• [YOUR OBJECTIVE] Write how many lines in the records below include the string "thick". No other text should be given.
[DATA FOR THIS TASK]
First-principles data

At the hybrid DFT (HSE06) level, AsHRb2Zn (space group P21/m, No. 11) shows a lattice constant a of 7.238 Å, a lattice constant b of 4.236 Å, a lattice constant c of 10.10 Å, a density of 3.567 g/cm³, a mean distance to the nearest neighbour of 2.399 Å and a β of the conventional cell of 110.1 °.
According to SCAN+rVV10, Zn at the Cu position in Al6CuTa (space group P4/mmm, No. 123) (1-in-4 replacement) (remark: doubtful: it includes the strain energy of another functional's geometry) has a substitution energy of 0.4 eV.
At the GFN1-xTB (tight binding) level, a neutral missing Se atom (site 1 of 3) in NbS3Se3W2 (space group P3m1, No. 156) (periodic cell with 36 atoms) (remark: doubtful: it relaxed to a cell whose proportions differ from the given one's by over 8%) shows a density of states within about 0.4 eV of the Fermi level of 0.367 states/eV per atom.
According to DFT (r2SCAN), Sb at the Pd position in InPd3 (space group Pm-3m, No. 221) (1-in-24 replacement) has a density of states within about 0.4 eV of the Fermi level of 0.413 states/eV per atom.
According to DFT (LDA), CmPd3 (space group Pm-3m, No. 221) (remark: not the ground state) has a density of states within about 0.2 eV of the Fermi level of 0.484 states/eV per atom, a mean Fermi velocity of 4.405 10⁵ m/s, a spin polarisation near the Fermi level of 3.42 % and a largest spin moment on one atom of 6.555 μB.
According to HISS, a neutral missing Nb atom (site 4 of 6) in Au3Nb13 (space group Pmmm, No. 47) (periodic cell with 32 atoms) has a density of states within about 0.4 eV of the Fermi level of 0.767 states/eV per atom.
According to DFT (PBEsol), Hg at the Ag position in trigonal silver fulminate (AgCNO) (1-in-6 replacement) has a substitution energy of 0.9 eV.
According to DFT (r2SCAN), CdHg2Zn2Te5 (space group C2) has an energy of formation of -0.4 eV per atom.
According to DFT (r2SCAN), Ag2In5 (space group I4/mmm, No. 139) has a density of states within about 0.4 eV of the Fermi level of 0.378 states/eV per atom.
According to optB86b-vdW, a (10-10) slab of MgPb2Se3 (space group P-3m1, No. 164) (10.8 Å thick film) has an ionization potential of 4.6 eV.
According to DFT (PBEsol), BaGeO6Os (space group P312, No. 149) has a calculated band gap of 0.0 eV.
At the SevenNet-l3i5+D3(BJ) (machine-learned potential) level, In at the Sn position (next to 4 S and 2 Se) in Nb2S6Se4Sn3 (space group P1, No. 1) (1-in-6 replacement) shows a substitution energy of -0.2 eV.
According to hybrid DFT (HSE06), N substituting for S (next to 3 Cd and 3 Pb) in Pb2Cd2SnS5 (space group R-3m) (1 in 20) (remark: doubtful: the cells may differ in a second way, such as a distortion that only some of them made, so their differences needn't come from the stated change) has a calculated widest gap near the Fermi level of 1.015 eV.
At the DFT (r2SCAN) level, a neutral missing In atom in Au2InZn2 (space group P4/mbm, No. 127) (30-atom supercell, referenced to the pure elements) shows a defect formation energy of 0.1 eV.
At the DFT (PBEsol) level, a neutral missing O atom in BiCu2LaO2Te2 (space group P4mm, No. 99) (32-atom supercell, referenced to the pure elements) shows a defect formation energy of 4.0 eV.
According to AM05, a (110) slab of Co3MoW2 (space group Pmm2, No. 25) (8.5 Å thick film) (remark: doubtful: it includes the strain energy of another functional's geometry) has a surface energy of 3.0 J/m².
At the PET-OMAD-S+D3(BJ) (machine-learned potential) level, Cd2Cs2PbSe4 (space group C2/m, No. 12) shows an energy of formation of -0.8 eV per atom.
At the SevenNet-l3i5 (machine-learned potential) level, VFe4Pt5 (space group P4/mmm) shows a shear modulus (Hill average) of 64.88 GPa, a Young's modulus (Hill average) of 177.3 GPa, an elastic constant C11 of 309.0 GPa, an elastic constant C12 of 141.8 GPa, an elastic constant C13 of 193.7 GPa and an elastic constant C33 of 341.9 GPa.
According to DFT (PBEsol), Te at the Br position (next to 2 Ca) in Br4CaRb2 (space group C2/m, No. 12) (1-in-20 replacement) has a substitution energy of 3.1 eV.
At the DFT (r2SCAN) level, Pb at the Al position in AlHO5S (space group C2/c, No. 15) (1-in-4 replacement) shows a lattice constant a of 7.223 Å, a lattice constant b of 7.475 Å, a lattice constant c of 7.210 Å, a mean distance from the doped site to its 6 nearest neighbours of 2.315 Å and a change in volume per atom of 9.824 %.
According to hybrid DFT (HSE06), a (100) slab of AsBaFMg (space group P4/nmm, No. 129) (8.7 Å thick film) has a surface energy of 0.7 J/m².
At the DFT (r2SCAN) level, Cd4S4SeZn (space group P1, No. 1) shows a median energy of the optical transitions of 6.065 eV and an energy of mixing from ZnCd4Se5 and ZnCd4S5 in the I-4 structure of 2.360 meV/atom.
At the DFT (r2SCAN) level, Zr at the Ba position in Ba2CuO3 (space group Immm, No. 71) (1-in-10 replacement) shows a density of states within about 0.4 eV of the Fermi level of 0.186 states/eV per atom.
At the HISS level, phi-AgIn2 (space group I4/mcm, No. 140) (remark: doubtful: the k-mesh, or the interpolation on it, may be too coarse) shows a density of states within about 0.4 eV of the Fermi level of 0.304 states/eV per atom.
[/DATA FOR THIS TASK]
• [YOUR SOLUTION] 3